Show every line in the material below in which the string "constant" appears.

DATASET EXTRACT:
▶
Calculated properties

Li3TaO4 (lithium orthotantalate) [Pmn2_1, orthorhombic]; r2SCAN (remark: without LO-TO splitting); ω_max(Γ): 848 cm⁻¹
Bi3(TeO6)(BO3) [P63]; r2SCAN; average on-site harmonic force constant for bismuth: 181 N/m; average on-site harmonic force constant for boron: 613 N/m; average on-site harmonic force constant for tellurium: 696 N/m; average on-site harmonic force constant for oxygen: 226 N/m
orthorhombic iron disilicide, absolute temperature 300 K; r2SCAN; lattice thermal conductivity (kL): 27 W/(m·K); lattice thermal conductivity κl in the absence of isotopic disorder: 28 W/(m·K); lattice contribution to the thermal conductivity with 100 nm grains: 16 W/(m·K); lattice contribution to the thermal diffusivity: 9.9 mm²/s; volumetric heat capacity at constant volume: 2.72 MJ/(m³ K); anharmonic linewidth/frequency (heat-capacity-weighted, %): 0.32; vs experimental value: thermal conductivity = 4 W/(m K) (300 K)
◀
RESPONSE BOX:
Bi3(TeO6)(BO3) [P63]; r2SCAN; average on-site harmonic force constant for bismuth: 181 N/m; average on-site harmonic force constant for boron: 613 N/m; average on-site harmonic force constant for tellurium: 696 N/m; average on-site harmonic force constant for oxygen: 226 N/m
orthorhombic iron disilicide, absolute temperature 300 K; r2SCAN; lattice thermal conductivity (kL): 27 W/(m·K); lattice thermal conductivity κl in the absence of isotopic disorder: 28 W/(m·K); lattice contribution to the thermal conductivity with 100 nm grains: 16 W/(m·K); lattice contribution to the thermal diffusivity: 9.9 mm²/s; volumetric heat capacity at constant volume: 2.72 MJ/(m³ K); anharmonic linewidth/frequency (heat-capacity-weighted, %): 0.32; vs experimental value: thermal conductivity = 4 W/(m K) (300 K)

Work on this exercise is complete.